Work required:
Give back all the data below exactly as it is shown.

Data section:
-*-
NbReS3Te in P3m1 by PBE+D3(BJ) → near-Fermi-level density of states (DOS, window half-width ≈ 0.2 eV) 0.605 states/eV per atom
Cu3Pd3Sn2 in R-3m, pressurized to 16 GPa by revPBE → near-Fermi-level density of states (DOS, window half-width ≈ 0.2 eV) 0.276 states/eV per atom
ZrWSi4 in F222 by LDA → near-Fermi-level density of states (DOS, window half-width ≈ 0.2 eV) 0.296 states/eV per atom
Co2FeMnNi4 in Pmm2, uniaxially strained by +1% along [001], zero transverse strain by PBEsol → near-Fermi-level density of states (DOS, window half-width ≈ 0.2 eV) 1.077 states/eV per atom, spin polarisation near the Fermi level -7.98 %, maximum spin magnetic moment on a single atom 2.773 Bohr magnetons, ΔE vs. the undeformed cell 0.893 meV per atom, σ (uniaxial, tension positive) 2.748 GPa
-*-
Written response:
NbReS3Te in P3m1 by PBE+D3(BJ) → near-Fermi-level density of states (DOS, window half-width ≈ 0.2 eV) 0.605 states/eV per atom
Cu3Pd3Sn2 in R-3m, pressurized to 16 GPa by revPBE → near-Fermi-level density of states (DOS, window half-width ≈ 0.2 eV) 0.276 states/eV per atom
ZrWSi4 in F222 by LDA → near-Fermi-level density of states (DOS, window half-width ≈ 0.2 eV) 0.296 states/eV per atom
Co2FeMnNi4 in Pmm2, uniaxially strained by +1% along [001], zero transverse strain by PBEsol → near-Fermi-level density of states (DOS, window half-width ≈ 0.2 eV) 1.077 states/eV per atom, spin polarisation near the Fermi level -7.98 %, maximum spin magnetic moment on a single atom 2.773 Bohr magnetons, ΔE vs. the undeformed cell 0.893 meV per atom, σ (uniaxial, tension positive) 2.748 GPa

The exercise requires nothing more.